- _Task_
Nothing outside the range below should be printed. Output exactly the lines from the line with "of 0.26 eV." to the line with "According to r²SCAN, a Ga atom (bonded to 4 O; 3.49", both included.

- _Input data_
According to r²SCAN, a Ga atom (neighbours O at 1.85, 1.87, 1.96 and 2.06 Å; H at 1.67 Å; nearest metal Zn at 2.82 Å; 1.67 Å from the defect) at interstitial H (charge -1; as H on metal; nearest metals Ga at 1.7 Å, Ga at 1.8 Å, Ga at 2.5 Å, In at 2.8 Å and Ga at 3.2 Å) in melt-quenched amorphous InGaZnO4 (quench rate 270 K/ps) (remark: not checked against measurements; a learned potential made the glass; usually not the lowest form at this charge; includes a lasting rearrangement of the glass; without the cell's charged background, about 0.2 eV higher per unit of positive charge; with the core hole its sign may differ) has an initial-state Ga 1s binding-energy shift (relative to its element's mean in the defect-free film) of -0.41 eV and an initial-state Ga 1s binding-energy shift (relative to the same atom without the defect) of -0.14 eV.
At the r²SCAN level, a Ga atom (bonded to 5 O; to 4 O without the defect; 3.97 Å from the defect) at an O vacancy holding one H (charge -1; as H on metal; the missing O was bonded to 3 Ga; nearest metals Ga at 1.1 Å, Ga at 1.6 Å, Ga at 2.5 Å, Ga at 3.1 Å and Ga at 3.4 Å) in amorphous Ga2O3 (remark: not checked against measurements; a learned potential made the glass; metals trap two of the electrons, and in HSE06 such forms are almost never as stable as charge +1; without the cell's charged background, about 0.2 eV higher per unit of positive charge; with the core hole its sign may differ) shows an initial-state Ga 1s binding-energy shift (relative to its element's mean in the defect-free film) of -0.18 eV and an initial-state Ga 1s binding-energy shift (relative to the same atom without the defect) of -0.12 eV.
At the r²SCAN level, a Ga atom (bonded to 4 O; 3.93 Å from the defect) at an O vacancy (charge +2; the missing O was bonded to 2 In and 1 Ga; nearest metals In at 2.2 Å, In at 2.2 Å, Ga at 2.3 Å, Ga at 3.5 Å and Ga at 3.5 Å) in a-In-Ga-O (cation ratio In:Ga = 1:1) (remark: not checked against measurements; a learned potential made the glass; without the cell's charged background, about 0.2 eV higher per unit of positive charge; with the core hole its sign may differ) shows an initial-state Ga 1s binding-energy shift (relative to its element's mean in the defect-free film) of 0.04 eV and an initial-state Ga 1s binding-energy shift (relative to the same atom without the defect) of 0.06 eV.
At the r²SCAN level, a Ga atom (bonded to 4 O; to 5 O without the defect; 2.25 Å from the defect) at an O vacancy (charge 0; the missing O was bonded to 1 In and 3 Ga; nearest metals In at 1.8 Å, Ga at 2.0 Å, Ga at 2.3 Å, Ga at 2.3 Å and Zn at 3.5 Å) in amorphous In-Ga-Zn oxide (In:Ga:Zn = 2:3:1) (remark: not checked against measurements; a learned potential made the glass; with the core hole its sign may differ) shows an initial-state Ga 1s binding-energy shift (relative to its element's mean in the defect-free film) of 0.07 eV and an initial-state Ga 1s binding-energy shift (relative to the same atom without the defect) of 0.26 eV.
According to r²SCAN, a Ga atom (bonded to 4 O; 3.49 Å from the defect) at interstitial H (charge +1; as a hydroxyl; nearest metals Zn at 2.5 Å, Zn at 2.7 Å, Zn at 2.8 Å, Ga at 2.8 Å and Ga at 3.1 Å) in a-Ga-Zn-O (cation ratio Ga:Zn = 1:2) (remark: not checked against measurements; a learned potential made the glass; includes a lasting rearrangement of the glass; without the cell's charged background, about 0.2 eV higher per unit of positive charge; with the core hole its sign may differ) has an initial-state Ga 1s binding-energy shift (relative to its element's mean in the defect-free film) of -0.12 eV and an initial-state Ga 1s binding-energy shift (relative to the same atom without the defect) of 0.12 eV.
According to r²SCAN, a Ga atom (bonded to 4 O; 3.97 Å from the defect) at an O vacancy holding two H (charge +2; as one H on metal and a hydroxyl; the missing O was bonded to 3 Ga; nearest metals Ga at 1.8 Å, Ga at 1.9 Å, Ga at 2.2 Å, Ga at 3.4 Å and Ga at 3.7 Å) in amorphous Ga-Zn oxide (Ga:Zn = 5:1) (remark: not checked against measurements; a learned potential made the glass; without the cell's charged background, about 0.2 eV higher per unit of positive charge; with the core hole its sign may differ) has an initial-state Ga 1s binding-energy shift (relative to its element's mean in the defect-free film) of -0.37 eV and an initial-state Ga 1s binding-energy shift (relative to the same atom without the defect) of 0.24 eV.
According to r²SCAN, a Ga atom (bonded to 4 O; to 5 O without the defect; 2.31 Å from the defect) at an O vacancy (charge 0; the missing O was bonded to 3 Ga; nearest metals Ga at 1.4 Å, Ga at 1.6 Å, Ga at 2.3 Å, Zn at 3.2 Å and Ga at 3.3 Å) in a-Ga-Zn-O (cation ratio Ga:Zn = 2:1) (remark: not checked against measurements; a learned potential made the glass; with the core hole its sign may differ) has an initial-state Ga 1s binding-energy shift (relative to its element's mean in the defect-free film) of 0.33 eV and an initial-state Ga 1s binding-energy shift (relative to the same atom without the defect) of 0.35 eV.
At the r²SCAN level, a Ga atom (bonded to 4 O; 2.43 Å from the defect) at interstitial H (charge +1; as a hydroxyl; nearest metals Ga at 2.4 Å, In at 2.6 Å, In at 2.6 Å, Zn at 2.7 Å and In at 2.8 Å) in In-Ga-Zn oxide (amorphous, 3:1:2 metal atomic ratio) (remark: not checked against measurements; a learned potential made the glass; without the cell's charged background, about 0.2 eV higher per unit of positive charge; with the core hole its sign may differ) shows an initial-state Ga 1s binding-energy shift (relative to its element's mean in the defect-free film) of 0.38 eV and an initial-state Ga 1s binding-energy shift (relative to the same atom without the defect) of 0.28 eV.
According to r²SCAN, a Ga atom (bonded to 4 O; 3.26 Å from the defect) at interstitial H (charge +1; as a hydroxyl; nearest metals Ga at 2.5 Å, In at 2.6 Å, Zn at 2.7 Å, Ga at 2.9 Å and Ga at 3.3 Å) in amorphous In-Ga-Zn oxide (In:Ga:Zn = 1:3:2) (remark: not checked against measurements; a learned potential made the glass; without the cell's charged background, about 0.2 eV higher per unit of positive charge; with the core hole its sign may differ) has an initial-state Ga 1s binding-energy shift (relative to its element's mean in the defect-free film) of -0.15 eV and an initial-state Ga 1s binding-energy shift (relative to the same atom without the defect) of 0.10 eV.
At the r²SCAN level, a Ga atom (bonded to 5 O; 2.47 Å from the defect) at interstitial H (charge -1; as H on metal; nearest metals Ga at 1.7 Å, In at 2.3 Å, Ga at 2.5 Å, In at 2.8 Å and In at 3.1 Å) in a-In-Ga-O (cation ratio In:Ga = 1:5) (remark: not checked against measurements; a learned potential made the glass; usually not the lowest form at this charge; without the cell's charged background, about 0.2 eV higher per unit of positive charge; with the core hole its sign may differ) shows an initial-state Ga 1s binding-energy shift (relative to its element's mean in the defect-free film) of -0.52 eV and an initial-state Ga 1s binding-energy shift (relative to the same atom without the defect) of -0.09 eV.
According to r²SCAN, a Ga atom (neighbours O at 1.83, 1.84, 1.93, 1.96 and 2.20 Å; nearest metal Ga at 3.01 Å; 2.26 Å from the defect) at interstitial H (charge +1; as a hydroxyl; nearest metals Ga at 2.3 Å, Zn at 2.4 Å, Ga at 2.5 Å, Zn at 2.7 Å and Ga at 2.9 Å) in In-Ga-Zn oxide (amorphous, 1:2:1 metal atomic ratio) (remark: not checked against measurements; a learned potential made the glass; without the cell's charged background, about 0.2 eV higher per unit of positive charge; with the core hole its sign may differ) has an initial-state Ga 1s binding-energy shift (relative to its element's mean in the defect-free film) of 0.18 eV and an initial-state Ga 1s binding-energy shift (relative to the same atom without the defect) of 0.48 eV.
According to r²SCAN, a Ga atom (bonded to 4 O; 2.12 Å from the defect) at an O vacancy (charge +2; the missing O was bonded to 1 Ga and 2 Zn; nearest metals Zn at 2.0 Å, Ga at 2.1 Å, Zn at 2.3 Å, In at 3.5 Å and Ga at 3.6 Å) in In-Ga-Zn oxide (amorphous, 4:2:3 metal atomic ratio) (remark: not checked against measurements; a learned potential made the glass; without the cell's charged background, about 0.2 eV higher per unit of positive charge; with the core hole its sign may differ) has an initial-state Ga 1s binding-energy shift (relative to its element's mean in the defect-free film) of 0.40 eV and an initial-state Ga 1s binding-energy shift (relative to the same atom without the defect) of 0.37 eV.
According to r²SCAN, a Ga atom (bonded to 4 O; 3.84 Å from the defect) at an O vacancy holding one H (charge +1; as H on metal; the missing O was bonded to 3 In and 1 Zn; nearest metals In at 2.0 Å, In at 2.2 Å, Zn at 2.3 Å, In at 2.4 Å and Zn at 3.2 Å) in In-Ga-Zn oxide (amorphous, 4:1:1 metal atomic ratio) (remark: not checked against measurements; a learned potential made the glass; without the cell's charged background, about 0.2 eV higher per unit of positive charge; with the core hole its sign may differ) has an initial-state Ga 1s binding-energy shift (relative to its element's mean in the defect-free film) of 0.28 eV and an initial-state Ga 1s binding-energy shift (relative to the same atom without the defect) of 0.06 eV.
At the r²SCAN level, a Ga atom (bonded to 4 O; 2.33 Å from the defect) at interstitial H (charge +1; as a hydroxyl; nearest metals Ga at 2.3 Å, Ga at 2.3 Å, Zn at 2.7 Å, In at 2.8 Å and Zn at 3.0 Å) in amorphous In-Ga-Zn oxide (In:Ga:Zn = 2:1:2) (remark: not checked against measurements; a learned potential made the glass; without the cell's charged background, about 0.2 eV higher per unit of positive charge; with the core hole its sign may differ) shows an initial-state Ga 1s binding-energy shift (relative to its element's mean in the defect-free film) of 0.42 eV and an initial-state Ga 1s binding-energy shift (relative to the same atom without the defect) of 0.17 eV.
...
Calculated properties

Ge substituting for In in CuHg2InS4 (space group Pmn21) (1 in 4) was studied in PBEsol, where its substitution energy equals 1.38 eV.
...
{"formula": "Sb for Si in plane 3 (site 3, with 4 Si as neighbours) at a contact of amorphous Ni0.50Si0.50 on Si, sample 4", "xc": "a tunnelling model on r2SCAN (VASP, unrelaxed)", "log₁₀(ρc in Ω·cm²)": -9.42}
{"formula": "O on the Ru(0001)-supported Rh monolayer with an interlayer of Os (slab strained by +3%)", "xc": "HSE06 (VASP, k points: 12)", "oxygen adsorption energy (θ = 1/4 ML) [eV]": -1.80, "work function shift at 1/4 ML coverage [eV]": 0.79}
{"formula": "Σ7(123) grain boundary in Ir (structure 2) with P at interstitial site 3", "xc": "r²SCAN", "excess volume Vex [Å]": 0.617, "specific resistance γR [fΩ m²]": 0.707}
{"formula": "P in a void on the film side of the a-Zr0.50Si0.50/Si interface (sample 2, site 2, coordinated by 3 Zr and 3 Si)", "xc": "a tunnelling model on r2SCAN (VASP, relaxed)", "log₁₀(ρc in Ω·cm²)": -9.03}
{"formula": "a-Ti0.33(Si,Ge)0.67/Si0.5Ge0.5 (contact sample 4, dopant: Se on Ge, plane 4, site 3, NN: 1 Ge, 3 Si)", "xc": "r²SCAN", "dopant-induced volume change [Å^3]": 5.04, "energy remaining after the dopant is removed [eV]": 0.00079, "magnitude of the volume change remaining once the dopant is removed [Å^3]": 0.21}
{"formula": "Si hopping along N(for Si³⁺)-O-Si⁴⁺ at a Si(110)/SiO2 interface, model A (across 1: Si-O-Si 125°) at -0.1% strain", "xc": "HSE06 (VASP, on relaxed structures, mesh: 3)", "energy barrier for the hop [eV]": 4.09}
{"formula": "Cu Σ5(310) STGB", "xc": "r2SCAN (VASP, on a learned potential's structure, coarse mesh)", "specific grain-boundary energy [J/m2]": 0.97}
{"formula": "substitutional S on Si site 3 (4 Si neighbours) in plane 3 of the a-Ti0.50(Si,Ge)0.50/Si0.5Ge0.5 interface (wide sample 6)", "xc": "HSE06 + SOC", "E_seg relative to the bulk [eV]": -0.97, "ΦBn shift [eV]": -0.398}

- _Answer box_
At the r²SCAN level, a Ga atom (bonded to 4 O; to 5 O without the defect; 2.25 Å from the defect) at an O vacancy (charge 0; the missing O was bonded to 1 In and 3 Ga; nearest metals In at 1.8 Å, Ga at 2.0 Å, Ga at 2.3 Å, Ga at 2.3 Å and Zn at 3.5 Å) in amorphous In-Ga-Zn oxide (In:Ga:Zn = 2:3:1) (remark: not checked against measurements; a learned potential made the glass; with the core hole its sign may differ) shows an initial-state Ga 1s binding-energy shift (relative to its element's mean in the defect-free film) of 0.07 eV and an initial-state Ga 1s binding-energy shift (relative to the same atom without the defect) of 0.26 eV.
According to r²SCAN, a Ga atom (bonded to 4 O; 3.49 Å from the defect) at interstitial H (charge +1; as a hydroxyl; nearest metals Zn at 2.5 Å, Zn at 2.7 Å, Zn at 2.8 Å, Ga at 2.8 Å and Ga at 3.1 Å) in a-Ga-Zn-O (cation ratio Ga:Zn = 1:2) (remark: not checked against measurements; a learned potential made the glass; includes a lasting rearrangement of the glass; without the cell's charged background, about 0.2 eV higher per unit of positive charge; with the core hole its sign may differ) has an initial-state Ga 1s binding-energy shift (relative to its element's mean in the defect-free film) of -0.12 eV and an initial-state Ga 1s binding-energy shift (relative to the same atom without the defect) of 0.12 eV.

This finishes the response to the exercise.